→ **ABOUT THIS EXERCISE**
Print, exactly as written, every line from the first line of the records below through the line containing "12. IrO4Ta (C2/m), Ir_Ta^0, periodic", and nothing further.

→ **EXCERPTED DATA**
First-principles data

1. Ag3KNa2P2 (R-3m), Pb_Ag, substitution level 1/12: r2SCAN+rVV10 calculated HOMO-LUMO gap 0.000 eV
2. In2SnTe (I-42d), Zn substituting for In, 1 in 16: DFT-r2SCAN calculated HOMO-LUMO gap 0.000 eV
3. BiO6ScSr2 (P21/c), Y_Sr, substitution level 1/8: DFT (LDA) calculated HOMO-LUMO gap 0.000 eV
4. CuI2O6 (P21/m), V_O^0 (site 3 of 4), periodic cell with 36 atoms: HSE06+D3(BJ) calculated HOMO-LUMO gap 1.836 eV, net spin magnetization integrated over the cell 4 μ_B, largest local magnetic moment (spin contribution) 0.786 μ_B
5. C3Sc4 (I-43d): DFT-PBEsol calculated HOMO-LUMO gap 0.193 eV, calculated largest gap near E_F 0.294 eV
6. Bi2Ca2CsRb (P4mm), Bi_i^0, periodic cell with 24 atoms: DFT-HSE06 calculated HOMO-LUMO gap 0.000 eV
7. β-GaSe (P63/mmc), Mo substituting for Ga, 1 in 16: r2SCAN+D3(BJ) calculated HOMO-LUMO gap 0.000 eV
8. CGe7Si4Sn4 (Cm): DFT-HSE06 calculated HOMO-LUMO gap 0.000 eV
9. BPbSc3 (R-3m): DFT-r2SCAN calculated HOMO-LUMO gap 0.000 eV
10. stannite Cu2CdSnSe4 (I-42m), S substituting for Se, 1 in 16: DFT-HSE06 calculated HOMO-LUMO gap 0.650 eV
11. F6NiRh (R-3): HSEsol calculated HOMO-LUMO gap 1.839 eV, largest local magnetic moment (spin contribution) 1.794 μ_B
12. IrO4Ta (C2/m), Ir_Ta^0, periodic cell with 48 atoms: DFT-HSE06 calculated HOMO-LUMO gap 0.704 eV, net spin magnetization integrated over the cell 2 μ_B, largest local magnetic moment (spin contribution) 0.434 μ_B
13. Al3GaP3Sb (P3m1), V_Al^0 (next to 4 P), periodic cell with 32 atoms: DFT-HSE06 calculated HOMO-LUMO gap 0.000 eV
14. K2PbO3 (Cmc21), Sc substituting for Pb, 1 in 6: EV93 calculated HOMO-LUMO gap 0.145 eV
15. BiGaPd2Ti2 (I-42d), Ti_Pd^0, periodic cell with 24 atoms: DFT-HSE06 (remark: doubtful: the moment doesn't fit the electron count, so bands are partly filled on this k-mesh) calculated HOMO-LUMO gap 0.000 eV, net spin magnetization integrated over the cell 4.5 μ_B, largest local magnetic moment (spin contribution) 1.285 μ_B
16. BaCdOSe (P63mc), Cu substituting for Cd, 1 in 8: DD-RSH-CAM calculated HOMO-LUMO gap 3.354 eV, net spin magnetization integrated over the cell 1 μ_B, largest local magnetic moment (spin contribution) 0.902 μ_B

→ **SOLUTION TO THE EXERCISE**
First-principles data

1. Ag3KNa2P2 (R-3m), Pb_Ag, substitution level 1/12: r2SCAN+rVV10 calculated HOMO-LUMO gap 0.000 eV
2. In2SnTe (I-42d), Zn substituting for In, 1 in 16: DFT-r2SCAN calculated HOMO-LUMO gap 0.000 eV
3. BiO6ScSr2 (P21/c), Y_Sr, substitution level 1/8: DFT (LDA) calculated HOMO-LUMO gap 0.000 eV
4. CuI2O6 (P21/m), V_O^0 (site 3 of 4), periodic cell with 36 atoms: HSE06+D3(BJ) calculated HOMO-LUMO gap 1.836 eV, net spin magnetization integrated over the cell 4 μ_B, largest local magnetic moment (spin contribution) 0.786 μ_B
5. C3Sc4 (I-43d): DFT-PBEsol calculated HOMO-LUMO gap 0.193 eV, calculated largest gap near E_F 0.294 eV
6. Bi2Ca2CsRb (P4mm), Bi_i^0, periodic cell with 24 atoms: DFT-HSE06 calculated HOMO-LUMO gap 0.000 eV
7. β-GaSe (P63/mmc), Mo substituting for Ga, 1 in 16: r2SCAN+D3(BJ) calculated HOMO-LUMO gap 0.000 eV
8. CGe7Si4Sn4 (Cm): DFT-HSE06 calculated HOMO-LUMO gap 0.000 eV
9. BPbSc3 (R-3m): DFT-r2SCAN calculated HOMO-LUMO gap 0.000 eV
10. stannite Cu2CdSnSe4 (I-42m), S substituting for Se, 1 in 16: DFT-HSE06 calculated HOMO-LUMO gap 0.650 eV
11. F6NiRh (R-3): HSEsol calculated HOMO-LUMO gap 1.839 eV, largest local magnetic moment (spin contribution) 1.794 μ_B
12. IrO4Ta (C2/m), Ir_Ta^0, periodic cell with 48 atoms: DFT-HSE06 calculated HOMO-LUMO gap 0.704 eV, net spin magnetization integrated over the cell 2 μ_B, largest local magnetic moment (spin contribution) 0.434 μ_B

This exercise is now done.